▶ Brief
Among the lines below, copy each one in which "titanium" appears.

####

{"compound": "indium telluride (In4Te3)", "space_group": "Pnnm", "method": "G0W0 from r2SCAN", "complexity factor of the electrons by G0W0": 1.6, "electron mass by G0W0, in the lightest direction [mₑ]": 0.16, "electron mass by G0W0, in the heaviest direction [mₑ]": 0.20, "assured complexity factor of the electrons by G0W0": 1.6, "assured density-of-states mass of the electrons by G0W0 [mₑ]": 0.23}
{"compound": "ζ-Nb2O5", "method": "G0W0 from r2SCAN", "complexity factor of the electrons by G0W0": 3.1, "electron mass by G0W0, in the lightest direction [mₑ]": 0.58, "electron mass by G0W0, in the heaviest direction [mₑ]": 3.22, "assured complexity factor of the electrons by G0W0": 3.1, "assured density-of-states mass of the electrons by G0W0 [mₑ]": 2.67}
{"compound": "zirconium tin sulfide (ZrSnS3)", "space_group": "Pnma", "method": "G0W0 from r2SCAN", "complexity factor of the electrons by G0W0": 4, "electron mass by G0W0, in the lightest direction [mₑ]": 0.29, "electron mass by G0W0, in the heaviest direction [mₑ]": 5.06, "assured complexity factor of the electrons by G0W0": 4, "assured density-of-states mass of the electrons by G0W0 [mₑ]": 1.90}
{"compound": "iridium antimonide (IrSb2)", "space_group": "P21/c", "method": "G0W0 from r2SCAN", "complexity factor of the electrons by G0W0": 4.5, "electron mass by G0W0, in the lightest direction [mₑ]": 0.46, "electron mass by G0W0, in the heaviest direction [mₑ]": 2.07, "assured complexity factor of the electrons by G0W0": 3.6, "assured density-of-states mass of the electrons by G0W0 [mₑ]": 2.07}
{"compound": "CdAu2GeS4", "space_group": "Pna21", "method": "G0W0 from r2SCAN", "complexity factor of the electrons by G0W0": 1.2, "electron mass by G0W0, in the lightest direction [mₑ]": 0.58, "electron mass by G0W0, in the heaviest direction [mₑ]": 0.83, "assured complexity factor of the electrons by G0W0": 0.9, "assured density-of-states mass of the electrons by G0W0 [mₑ]": 0.53}
{"compound": "Zn2Si2As3P", "space_group": "C2", "method": "G0W0 from r2SCAN", "complexity factor of the electrons by G0W0": 2.3, "electron mass by G0W0, in the lightest direction [mₑ]": 0.31, "electron mass by G0W0, in the heaviest direction [mₑ]": 0.48, "assured complexity factor of the electrons by G0W0": 1.3, "assured density-of-states mass of the electrons by G0W0 [mₑ]": 0.45}
{"compound": "kesterite Ag2ZnSnTe4", "method": "G0W0 from r2SCAN", "complexity factor of the electrons by G0W0": 0.9, "electron mass by G0W0, in the lightest direction [mₑ]": 0.09, "electron mass by G0W0, in the heaviest direction [mₑ]": 0.09, "assured complexity factor of the electrons by G0W0": 0.9, "assured density-of-states mass of the electrons by G0W0 [mₑ]": 0.08}
{"compound": "lanthanum magnesium titanium oxide (La10MgTi7O30)", "space_group": "P3", "method": "G0W0 from r2SCAN", "complexity factor of the electrons by G0W0": 0.9, "assured complexity factor of the electrons by G0W0": 0.9, "assured density-of-states mass of the electrons by G0W0 [mₑ]": 3.16}
{"compound": "Ag3AsSe4", "space_group": "Pmn21", "method": "G0W0 from r2SCAN", "complexity factor of the electrons by G0W0": 0.9, "electron mass by G0W0, in the lightest direction [mₑ]": 0.16, "electron mass by G0W0, in the heaviest direction [mₑ]": 0.18, "assured complexity factor of the electrons by G0W0": 0.9, "assured density-of-states mass of the electrons by G0W0 [mₑ]": 0.16}
{"compound": "Cd4TeSe3", "space_group": "Pmm2", "method": "G0W0 from r2SCAN", "complexity factor of the electrons by G0W0": 0.9, "electron mass by G0W0, in the lightest direction [mₑ]": 0.11, "electron mass by G0W0, in the heaviest direction [mₑ]": 0.11, "assured complexity factor of the electrons by G0W0": 0.9, "assured density-of-states mass of the electrons by G0W0 [mₑ]": 0.11}
{"compound": "chalcopyrite MgSnAs2", "space_group": "I-42d", "method": "G0W0 from r2SCAN", "complexity factor of the electrons by G0W0": 0.9, "electron mass by G0W0, in the lightest direction [mₑ]": 0.10, "electron mass by G0W0, in the heaviest direction [mₑ]": 0.10, "assured complexity factor of the electrons by G0W0": 0.9, "assured density-of-states mass of the electrons by G0W0 [mₑ]": 0.10}
{"compound": "calcium indium niobium oxide (Ca10InNb5O24)", "space_group": "P1", "method": "G0W0 from r2SCAN", "complexity factor of the electrons by G0W0": 2.1, "electron mass by G0W0, in the lightest direction [mₑ]": 1.20, "assured complexity factor of the electrons by G0W0": 2, "assured density-of-states mass of the electrons by G0W0 [mₑ]": 3.18}
{"compound": "Cd2SnSiAs4", "space_group": "I-4", "method": "G0W0 from r2SCAN", "complexity factor of the electrons by G0W0": 0.9, "electron mass by G0W0, in the lightest direction [mₑ]": 0.06, "electron mass by G0W0, in the heaviest direction [mₑ]": 0.06, "assured complexity factor of the electrons by G0W0": 0.9, "assured density-of-states mass of the electrons by G0W0 [mₑ]": 0.05}
{"compound": "strontium titanium oxide (Sr2Ti3O8)", "space_group": "C2/m", "method": "G0W0 from r2SCAN", "complexity factor of the electrons by G0W0": 3.3, "electron mass by G0W0, in the lightest direction [mₑ]": 1.41, "electron mass by G0W0, in the heaviest direction [mₑ]": 11.1, "assured complexity factor of the electrons by G0W0": 1.8, "assured density-of-states mass of the electrons by G0W0 [mₑ]": 3.25}
{"compound": "AgZn2InTe4", "space_group": "I-42m", "method": "G0W0 from r2SCAN", "complexity factor of the electrons by G0W0": 0.9, "electron mass by G0W0, in the lightest direction [mₑ]": 0.10, "electron mass by G0W0, in the heaviest direction [mₑ]": 0.11, "assured complexity factor of the electrons by G0W0": 0.9, "assured density-of-states mass of the electrons by G0W0 [mₑ]": 0.10}
{"compound": "Ag2HgSiSe2S2", "space_group": "C2", "method": "G0W0 from r2SCAN", "complexity factor of the electrons by G0W0": 1, "electron mass by G0W0, in the lightest direction [mₑ]": 0.17, "electron mass by G0W0, in the heaviest direction [mₑ]": 0.23, "assured complexity factor of the electrons by G0W0": 1, "assured density-of-states mass of the electrons by G0W0 [mₑ]": 0.18}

####

▶ Exercise result
{"compound": "lanthanum magnesium titanium oxide (La10MgTi7O30)", "space_group": "P3", "method": "G0W0 from r2SCAN", "complexity factor of the electrons by G0W0": 0.9, "assured complexity factor of the electrons by G0W0": 0.9, "assured density-of-states mass of the electrons by G0W0 [mₑ]": 3.16}
{"compound": "strontium titanium oxide (Sr2Ti3O8)", "space_group": "C2/m", "method": "G0W0 from r2SCAN", "complexity factor of the electrons by G0W0": 3.3, "electron mass by G0W0, in the lightest direction [mₑ]": 1.41, "electron mass by G0W0, in the heaviest direction [mₑ]": 11.1, "assured complexity factor of the electrons by G0W0": 1.8, "assured density-of-states mass of the electrons by G0W0 [mₑ]": 3.25}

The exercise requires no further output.